In the records below, find the line with "Bader charge (Na)" and the line with "Bader charge (Tl)"; return exactly those lines and every line between them.

→ **Source material**:
== == ==

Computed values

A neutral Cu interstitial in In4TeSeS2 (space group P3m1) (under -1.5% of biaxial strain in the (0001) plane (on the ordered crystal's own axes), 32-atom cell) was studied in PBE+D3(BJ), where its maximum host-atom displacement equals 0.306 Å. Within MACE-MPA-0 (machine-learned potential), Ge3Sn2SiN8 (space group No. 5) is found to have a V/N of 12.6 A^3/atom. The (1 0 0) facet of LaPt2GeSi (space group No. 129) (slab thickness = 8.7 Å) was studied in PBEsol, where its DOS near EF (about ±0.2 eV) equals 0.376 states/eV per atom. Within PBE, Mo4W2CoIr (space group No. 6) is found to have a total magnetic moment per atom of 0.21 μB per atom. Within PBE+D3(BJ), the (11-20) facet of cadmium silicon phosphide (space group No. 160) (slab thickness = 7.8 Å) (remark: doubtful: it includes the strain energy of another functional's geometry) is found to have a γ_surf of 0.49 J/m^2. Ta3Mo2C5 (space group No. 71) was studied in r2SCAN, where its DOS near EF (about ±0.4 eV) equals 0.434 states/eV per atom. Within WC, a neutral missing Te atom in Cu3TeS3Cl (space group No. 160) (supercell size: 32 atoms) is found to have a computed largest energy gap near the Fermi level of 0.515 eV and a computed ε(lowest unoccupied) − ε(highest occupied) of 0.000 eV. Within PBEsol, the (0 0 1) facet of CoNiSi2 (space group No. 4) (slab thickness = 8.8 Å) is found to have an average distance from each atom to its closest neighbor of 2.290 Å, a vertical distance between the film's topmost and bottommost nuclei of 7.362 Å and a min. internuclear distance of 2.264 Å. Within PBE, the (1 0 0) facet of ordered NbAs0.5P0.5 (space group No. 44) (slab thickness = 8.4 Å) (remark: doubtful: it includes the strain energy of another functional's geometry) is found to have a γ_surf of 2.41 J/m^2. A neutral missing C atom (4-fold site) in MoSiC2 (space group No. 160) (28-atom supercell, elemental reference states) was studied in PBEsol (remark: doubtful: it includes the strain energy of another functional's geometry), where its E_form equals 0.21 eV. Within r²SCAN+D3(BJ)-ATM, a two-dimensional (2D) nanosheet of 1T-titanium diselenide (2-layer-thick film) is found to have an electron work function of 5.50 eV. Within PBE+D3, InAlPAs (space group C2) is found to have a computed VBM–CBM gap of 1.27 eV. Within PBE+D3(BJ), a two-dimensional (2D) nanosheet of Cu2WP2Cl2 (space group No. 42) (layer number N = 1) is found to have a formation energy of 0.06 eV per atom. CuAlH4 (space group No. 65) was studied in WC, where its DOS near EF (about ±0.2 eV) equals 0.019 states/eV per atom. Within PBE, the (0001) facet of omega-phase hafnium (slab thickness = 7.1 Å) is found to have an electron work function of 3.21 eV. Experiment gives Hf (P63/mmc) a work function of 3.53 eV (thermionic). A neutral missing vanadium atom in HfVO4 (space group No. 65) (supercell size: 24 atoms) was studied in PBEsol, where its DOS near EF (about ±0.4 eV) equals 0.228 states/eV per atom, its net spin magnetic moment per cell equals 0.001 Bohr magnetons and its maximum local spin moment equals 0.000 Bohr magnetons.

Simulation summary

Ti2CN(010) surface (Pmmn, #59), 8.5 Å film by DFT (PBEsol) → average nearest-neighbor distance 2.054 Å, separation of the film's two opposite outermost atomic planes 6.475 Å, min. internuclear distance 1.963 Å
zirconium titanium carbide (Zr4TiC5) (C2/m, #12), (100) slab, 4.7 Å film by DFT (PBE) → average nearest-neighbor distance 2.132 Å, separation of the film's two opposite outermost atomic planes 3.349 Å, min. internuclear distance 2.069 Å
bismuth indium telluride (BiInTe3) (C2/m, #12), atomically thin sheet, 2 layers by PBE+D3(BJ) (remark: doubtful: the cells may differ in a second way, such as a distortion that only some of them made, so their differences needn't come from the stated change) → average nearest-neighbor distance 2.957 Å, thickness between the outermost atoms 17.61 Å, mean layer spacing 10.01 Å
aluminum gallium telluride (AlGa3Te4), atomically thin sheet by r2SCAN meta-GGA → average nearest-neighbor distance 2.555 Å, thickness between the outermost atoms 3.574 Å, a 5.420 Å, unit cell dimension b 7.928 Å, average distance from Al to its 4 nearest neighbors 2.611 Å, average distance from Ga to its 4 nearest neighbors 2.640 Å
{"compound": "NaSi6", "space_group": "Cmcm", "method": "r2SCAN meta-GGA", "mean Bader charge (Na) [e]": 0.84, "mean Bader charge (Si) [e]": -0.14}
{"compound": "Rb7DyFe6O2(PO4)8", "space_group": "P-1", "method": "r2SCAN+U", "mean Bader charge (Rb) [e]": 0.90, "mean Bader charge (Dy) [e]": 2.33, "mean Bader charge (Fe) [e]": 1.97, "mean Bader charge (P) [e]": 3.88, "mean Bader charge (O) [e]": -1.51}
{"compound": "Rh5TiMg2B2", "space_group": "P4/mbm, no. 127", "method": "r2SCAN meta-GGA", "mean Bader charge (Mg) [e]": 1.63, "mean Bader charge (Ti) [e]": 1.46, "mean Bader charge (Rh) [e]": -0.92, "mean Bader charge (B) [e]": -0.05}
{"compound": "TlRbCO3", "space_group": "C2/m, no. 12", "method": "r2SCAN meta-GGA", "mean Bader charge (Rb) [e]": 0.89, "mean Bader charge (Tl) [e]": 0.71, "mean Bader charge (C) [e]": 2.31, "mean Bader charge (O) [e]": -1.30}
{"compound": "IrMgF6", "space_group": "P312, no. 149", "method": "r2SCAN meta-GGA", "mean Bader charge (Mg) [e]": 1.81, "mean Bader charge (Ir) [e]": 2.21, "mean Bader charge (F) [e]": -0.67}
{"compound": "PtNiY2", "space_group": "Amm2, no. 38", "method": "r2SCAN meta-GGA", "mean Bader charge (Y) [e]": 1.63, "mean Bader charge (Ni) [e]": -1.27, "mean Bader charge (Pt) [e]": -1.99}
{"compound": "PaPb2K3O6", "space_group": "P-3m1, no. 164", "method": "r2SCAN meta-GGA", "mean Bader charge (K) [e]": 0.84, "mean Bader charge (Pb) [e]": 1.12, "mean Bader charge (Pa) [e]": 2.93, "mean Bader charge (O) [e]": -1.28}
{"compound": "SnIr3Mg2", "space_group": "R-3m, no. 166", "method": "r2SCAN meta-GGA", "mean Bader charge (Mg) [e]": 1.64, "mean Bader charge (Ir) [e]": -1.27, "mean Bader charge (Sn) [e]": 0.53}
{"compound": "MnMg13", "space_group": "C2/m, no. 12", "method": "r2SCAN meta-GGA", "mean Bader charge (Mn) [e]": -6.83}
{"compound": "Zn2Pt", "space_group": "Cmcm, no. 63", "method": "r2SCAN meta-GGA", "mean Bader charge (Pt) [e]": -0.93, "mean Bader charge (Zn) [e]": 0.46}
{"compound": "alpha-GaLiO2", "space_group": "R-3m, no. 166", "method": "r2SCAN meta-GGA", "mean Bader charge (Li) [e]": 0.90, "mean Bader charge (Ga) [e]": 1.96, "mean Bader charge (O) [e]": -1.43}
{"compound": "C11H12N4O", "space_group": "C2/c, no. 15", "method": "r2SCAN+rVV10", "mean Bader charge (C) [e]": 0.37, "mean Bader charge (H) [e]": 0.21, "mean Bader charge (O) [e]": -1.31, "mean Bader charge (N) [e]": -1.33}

== == ==

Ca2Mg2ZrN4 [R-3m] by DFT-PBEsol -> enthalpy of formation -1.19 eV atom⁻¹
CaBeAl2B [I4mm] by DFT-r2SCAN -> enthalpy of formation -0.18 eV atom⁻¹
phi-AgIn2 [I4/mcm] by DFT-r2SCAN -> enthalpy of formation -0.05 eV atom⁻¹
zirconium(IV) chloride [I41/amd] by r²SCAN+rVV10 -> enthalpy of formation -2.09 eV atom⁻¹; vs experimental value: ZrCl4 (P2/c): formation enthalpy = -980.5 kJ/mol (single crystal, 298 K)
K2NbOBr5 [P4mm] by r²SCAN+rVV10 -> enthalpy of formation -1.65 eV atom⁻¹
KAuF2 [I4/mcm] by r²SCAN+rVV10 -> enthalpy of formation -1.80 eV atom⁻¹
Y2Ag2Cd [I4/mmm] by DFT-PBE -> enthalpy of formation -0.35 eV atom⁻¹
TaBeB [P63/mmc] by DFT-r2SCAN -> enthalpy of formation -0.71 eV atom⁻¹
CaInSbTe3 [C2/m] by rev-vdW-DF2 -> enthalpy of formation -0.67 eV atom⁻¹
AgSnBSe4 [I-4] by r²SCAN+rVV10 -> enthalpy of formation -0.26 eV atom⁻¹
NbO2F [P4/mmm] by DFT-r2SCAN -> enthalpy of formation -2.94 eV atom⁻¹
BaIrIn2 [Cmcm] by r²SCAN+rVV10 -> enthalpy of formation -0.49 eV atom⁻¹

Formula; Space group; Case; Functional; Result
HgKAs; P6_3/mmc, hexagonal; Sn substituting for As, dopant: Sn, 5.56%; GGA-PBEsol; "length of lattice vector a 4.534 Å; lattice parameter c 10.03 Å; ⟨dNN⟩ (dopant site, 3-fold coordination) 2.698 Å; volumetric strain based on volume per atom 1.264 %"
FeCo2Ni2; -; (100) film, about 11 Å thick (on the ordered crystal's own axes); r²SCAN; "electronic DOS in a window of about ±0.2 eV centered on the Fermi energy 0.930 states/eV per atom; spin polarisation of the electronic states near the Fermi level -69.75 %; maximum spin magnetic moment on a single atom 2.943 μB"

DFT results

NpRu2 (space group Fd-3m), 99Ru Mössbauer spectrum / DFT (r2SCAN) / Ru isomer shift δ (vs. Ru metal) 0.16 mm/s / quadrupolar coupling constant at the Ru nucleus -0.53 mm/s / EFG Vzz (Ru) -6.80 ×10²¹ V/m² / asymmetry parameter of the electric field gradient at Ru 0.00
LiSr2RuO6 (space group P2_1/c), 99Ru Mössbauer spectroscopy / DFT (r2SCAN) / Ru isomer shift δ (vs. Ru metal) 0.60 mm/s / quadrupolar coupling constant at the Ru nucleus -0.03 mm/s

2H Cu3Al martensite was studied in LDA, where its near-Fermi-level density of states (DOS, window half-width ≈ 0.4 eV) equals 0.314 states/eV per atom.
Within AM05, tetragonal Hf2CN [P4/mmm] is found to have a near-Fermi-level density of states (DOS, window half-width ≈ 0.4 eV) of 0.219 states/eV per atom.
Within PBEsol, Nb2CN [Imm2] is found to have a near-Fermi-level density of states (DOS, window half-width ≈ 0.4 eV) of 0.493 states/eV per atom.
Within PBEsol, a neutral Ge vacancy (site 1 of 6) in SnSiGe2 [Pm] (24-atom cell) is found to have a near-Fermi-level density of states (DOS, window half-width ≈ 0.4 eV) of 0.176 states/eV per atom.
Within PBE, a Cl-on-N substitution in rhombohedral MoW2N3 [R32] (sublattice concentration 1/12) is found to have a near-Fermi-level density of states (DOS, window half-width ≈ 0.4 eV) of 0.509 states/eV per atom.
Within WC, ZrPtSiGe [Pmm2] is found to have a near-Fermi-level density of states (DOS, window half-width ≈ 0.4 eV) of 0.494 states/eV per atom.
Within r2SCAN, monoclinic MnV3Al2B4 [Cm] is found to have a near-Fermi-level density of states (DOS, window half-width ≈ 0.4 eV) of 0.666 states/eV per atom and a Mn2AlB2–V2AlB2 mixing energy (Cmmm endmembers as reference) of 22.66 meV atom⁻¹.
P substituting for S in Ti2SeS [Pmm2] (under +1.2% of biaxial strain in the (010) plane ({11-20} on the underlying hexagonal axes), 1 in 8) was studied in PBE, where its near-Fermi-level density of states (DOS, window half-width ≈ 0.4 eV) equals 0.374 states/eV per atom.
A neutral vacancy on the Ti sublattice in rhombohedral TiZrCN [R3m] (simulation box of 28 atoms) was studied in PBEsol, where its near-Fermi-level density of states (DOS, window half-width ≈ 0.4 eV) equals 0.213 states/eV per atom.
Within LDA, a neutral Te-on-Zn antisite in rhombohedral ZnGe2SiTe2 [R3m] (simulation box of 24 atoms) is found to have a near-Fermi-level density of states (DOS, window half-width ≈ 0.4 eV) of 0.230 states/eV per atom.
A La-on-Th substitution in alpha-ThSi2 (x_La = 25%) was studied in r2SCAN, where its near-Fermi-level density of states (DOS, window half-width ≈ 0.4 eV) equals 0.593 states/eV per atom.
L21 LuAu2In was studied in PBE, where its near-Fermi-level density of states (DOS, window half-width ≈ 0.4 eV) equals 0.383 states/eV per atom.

== == ==

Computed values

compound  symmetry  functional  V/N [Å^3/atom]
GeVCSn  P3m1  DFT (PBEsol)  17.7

== == ==

→ **Finished exercise**:
{"compound": "NaSi6", "space_group": "Cmcm", "method": "r2SCAN meta-GGA", "mean Bader charge (Na) [e]": 0.84, "mean Bader charge (Si) [e]": -0.14}
{"compound": "Rb7DyFe6O2(PO4)8", "space_group": "P-1", "method": "r2SCAN+U", "mean Bader charge (Rb) [e]": 0.90, "mean Bader charge (Dy) [e]": 2.33, "mean Bader charge (Fe) [e]": 1.97, "mean Bader charge (P) [e]": 3.88, "mean Bader charge (O) [e]": -1.51}
{"compound": "Rh5TiMg2B2", "space_group": "P4/mbm, no. 127", "method": "r2SCAN meta-GGA", "mean Bader charge (Mg) [e]": 1.63, "mean Bader charge (Ti) [e]": 1.46, "mean Bader charge (Rh) [e]": -0.92, "mean Bader charge (B) [e]": -0.05}
{"compound": "TlRbCO3", "space_group": "C2/m, no. 12", "method": "r2SCAN meta-GGA", "mean Bader charge (Rb) [e]": 0.89, "mean Bader charge (Tl) [e]": 0.71, "mean Bader charge (C) [e]": 2.31, "mean Bader charge (O) [e]": -1.30}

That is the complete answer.